- **TASK PROMPT**
From the entries below, please output exactly the lines starting at the one containing "DFT-PBEsol run on platinum" and ending at the one containing "DFT (LDA) run on Al2CO", both included.

(Collected data)

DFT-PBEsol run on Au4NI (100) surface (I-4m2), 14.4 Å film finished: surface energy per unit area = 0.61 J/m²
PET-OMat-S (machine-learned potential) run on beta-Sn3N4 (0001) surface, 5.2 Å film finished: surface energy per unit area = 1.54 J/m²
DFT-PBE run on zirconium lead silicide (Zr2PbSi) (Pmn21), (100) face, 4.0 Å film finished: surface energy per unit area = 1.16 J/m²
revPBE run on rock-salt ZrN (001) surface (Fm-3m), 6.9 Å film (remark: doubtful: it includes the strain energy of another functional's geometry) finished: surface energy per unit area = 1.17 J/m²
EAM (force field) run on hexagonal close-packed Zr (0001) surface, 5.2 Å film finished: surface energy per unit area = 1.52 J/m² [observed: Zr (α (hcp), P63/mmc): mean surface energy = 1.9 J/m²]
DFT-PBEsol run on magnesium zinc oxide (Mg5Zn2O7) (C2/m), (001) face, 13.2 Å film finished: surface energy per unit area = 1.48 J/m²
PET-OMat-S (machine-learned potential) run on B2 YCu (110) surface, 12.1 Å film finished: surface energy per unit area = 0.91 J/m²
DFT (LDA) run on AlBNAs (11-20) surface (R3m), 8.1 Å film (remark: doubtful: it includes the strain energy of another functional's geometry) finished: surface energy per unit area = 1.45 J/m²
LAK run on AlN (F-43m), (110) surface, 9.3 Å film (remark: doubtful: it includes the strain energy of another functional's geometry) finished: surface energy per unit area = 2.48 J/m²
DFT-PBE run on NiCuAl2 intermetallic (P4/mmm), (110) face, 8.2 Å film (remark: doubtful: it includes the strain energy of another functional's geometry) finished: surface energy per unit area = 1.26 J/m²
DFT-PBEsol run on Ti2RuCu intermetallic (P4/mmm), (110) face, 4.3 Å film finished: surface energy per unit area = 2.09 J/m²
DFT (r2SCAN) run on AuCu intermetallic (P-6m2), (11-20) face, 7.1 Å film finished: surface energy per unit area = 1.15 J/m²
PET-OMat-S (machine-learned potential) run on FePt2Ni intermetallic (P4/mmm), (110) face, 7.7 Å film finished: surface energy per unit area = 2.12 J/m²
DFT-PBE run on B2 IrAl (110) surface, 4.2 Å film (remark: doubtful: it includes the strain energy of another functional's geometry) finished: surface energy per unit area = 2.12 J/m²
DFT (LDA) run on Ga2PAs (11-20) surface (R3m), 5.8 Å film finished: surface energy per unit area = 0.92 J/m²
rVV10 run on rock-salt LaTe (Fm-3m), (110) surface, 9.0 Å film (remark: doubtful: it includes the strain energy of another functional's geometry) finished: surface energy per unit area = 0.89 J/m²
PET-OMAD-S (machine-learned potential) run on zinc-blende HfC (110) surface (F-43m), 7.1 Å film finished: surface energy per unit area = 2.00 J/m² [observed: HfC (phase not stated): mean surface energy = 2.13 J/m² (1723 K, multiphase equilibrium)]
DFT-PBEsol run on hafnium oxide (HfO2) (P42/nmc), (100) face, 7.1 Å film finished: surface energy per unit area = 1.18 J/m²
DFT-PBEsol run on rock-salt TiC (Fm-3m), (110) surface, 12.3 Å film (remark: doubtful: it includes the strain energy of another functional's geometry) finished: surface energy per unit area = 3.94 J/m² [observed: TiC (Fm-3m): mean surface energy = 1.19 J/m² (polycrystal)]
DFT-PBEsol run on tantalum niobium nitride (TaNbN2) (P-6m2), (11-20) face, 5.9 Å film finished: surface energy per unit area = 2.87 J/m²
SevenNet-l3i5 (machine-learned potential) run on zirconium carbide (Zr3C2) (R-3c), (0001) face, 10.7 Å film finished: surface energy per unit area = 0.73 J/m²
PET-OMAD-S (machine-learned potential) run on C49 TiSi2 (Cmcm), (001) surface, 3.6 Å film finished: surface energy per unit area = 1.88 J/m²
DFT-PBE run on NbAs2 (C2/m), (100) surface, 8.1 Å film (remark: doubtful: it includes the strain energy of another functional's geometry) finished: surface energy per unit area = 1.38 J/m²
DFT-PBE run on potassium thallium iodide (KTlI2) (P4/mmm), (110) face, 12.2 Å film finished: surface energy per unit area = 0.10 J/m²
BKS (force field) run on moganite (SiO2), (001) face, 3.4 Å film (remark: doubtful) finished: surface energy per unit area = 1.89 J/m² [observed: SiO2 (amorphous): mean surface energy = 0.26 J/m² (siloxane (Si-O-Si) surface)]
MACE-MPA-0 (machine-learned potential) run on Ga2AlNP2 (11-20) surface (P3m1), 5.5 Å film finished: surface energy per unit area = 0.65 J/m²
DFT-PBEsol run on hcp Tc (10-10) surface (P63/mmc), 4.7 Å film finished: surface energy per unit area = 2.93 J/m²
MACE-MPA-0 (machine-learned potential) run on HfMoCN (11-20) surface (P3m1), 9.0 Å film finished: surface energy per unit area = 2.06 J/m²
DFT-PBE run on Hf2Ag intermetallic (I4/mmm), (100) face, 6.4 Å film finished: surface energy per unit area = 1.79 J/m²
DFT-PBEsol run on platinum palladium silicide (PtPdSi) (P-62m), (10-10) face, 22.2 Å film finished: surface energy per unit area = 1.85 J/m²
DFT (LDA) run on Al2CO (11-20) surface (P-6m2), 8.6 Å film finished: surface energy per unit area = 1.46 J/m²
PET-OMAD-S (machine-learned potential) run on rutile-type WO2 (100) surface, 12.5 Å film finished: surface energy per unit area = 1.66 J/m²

- **ANSWER FOR THIS EXERCISE**
DFT-PBEsol run on platinum palladium silicide (PtPdSi) (P-62m), (10-10) face, 22.2 Å film finished: surface energy per unit area = 1.85 J/m²
DFT (LDA) run on Al2CO (11-20) surface (P-6m2), 8.6 Å film finished: surface energy per unit area = 1.46 J/m²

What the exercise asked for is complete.